# [Work task]
Every line in the records below between the one holding "Si 7.694 2.221 27.505" and the one holding "Si 1.924 3.331 31.428", inclusive, is to be set down exactly; all other lines are to be left out.

# [Material supplied]
+ + + + +

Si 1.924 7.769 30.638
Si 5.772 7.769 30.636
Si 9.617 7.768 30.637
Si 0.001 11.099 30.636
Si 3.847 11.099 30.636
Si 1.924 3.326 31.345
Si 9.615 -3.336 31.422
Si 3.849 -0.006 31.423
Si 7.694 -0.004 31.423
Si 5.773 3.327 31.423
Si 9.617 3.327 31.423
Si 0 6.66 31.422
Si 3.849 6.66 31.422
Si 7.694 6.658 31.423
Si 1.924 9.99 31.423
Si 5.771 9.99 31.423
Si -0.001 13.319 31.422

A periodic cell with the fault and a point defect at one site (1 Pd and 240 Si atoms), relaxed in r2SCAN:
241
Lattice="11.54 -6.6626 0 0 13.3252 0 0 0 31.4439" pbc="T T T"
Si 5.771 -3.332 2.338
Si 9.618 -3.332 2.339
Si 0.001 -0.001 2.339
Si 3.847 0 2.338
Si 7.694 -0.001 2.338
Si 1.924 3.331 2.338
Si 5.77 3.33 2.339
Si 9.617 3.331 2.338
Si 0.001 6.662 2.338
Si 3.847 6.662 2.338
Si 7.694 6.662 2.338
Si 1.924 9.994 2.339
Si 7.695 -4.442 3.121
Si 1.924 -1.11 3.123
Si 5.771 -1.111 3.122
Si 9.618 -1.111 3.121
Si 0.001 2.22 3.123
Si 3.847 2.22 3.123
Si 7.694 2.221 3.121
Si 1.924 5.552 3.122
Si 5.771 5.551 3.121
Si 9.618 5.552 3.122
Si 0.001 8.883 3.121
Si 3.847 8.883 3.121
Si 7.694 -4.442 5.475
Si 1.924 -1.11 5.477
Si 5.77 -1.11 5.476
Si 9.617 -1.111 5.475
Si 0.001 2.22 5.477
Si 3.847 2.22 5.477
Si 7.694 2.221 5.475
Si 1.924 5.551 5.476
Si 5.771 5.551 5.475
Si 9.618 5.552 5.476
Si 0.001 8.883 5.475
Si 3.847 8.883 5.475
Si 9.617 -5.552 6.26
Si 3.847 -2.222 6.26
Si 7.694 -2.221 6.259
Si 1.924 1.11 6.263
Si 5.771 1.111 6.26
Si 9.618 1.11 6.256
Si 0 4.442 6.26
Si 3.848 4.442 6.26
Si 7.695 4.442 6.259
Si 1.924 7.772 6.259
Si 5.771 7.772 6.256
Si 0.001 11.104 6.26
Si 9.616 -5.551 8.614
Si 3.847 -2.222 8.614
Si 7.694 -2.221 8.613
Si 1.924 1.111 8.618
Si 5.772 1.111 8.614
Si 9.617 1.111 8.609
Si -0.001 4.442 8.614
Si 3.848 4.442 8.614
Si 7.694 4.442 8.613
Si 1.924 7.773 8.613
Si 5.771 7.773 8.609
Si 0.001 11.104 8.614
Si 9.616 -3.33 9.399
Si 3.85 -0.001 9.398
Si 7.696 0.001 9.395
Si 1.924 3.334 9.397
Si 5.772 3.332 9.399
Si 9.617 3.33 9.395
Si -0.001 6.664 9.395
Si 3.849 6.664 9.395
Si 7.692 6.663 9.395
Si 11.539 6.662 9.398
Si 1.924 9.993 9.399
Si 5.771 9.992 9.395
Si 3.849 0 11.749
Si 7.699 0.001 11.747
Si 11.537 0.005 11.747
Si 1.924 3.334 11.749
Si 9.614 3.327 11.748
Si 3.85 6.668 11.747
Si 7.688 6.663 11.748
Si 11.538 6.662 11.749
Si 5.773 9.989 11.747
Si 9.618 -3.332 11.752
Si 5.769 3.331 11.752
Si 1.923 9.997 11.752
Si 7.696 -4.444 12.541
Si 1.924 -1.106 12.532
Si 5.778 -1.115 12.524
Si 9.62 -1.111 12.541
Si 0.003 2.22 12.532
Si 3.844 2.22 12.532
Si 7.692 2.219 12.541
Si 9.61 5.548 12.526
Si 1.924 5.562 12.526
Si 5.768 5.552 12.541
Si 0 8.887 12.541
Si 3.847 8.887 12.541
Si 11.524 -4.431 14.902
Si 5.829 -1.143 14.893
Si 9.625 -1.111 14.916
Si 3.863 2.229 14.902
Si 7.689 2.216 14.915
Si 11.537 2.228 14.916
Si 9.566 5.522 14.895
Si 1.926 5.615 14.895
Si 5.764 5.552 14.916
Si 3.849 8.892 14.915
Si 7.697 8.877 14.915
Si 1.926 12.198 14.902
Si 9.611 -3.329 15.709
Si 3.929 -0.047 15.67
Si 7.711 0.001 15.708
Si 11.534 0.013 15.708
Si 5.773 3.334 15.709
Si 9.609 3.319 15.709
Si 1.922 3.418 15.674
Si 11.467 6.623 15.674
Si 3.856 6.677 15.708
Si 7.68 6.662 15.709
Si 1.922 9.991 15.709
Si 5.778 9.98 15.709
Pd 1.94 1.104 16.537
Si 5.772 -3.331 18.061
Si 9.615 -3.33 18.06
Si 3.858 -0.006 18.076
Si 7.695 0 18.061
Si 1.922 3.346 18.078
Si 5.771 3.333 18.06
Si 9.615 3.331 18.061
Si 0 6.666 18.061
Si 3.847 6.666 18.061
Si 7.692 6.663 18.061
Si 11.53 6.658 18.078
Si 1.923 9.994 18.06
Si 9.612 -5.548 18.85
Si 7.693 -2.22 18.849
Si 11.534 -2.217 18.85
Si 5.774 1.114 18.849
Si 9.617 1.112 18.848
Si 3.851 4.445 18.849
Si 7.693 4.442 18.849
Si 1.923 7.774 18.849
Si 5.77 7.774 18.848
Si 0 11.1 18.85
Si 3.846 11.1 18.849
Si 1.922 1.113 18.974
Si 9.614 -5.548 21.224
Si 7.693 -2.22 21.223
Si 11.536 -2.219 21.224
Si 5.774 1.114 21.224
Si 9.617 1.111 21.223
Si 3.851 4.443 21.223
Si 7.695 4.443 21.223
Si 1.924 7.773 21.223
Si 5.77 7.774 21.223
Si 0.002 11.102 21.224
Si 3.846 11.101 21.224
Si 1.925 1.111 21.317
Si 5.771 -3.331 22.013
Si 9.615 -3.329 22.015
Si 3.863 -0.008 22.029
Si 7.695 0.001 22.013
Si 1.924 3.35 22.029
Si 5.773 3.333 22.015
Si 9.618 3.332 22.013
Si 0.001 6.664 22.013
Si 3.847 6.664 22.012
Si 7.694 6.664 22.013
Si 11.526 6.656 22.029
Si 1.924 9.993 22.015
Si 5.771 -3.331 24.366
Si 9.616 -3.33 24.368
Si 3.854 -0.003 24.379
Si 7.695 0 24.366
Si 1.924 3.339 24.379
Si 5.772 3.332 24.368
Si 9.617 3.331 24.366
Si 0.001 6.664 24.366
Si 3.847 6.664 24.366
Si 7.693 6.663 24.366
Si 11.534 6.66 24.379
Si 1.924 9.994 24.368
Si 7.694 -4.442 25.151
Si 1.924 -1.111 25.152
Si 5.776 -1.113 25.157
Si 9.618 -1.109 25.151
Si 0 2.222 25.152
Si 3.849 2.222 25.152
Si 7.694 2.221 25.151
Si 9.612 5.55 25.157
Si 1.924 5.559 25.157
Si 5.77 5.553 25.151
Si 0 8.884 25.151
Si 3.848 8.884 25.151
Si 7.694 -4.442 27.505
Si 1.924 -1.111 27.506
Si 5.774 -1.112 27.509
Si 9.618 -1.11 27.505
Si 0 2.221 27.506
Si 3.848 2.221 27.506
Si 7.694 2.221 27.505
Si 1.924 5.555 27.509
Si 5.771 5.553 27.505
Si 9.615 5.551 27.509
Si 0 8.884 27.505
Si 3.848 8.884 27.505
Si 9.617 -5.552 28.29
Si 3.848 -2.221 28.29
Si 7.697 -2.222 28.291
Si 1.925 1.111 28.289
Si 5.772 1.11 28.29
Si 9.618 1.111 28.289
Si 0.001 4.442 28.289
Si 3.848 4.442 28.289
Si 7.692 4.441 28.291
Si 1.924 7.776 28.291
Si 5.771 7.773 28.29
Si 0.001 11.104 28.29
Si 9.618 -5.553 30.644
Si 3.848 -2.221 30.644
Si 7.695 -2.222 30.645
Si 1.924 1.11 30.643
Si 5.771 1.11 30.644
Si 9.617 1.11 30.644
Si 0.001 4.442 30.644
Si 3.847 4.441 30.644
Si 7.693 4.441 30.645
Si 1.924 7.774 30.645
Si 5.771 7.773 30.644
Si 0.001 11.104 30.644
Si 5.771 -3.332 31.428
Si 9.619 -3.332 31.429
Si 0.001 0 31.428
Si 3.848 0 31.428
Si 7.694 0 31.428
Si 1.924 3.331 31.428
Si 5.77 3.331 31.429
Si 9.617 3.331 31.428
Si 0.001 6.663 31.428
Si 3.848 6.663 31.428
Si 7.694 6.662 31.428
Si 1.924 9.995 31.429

+ + + + +

# [Response to the exercise]
Si 7.694 2.221 27.505
Si 1.924 5.555 27.509
Si 5.771 5.553 27.505
Si 9.615 5.551 27.509
Si 0 8.884 27.505
Si 3.848 8.884 27.505
Si 9.617 -5.552 28.29
Si 3.848 -2.221 28.29
Si 7.697 -2.222 28.291
Si 1.925 1.111 28.289
Si 5.772 1.11 28.29
Si 9.618 1.111 28.289
Si 0.001 4.442 28.289
Si 3.848 4.442 28.289
Si 7.692 4.441 28.291
Si 1.924 7.776 28.291
Si 5.771 7.773 28.29
Si 0.001 11.104 28.29
Si 9.618 -5.553 30.644
Si 3.848 -2.221 30.644
Si 7.695 -2.222 30.645
Si 1.924 1.11 30.643
Si 5.771 1.11 30.644
Si 9.617 1.11 30.644
Si 0.001 4.442 30.644
Si 3.847 4.441 30.644
Si 7.693 4.441 30.645
Si 1.924 7.774 30.645
Si 5.771 7.773 30.644
Si 0.001 11.104 30.644
Si 5.771 -3.332 31.428
Si 9.619 -3.332 31.429
Si 0.001 0 31.428
Si 3.848 0 31.428
Si 7.694 0 31.428
Si 1.924 3.331 31.428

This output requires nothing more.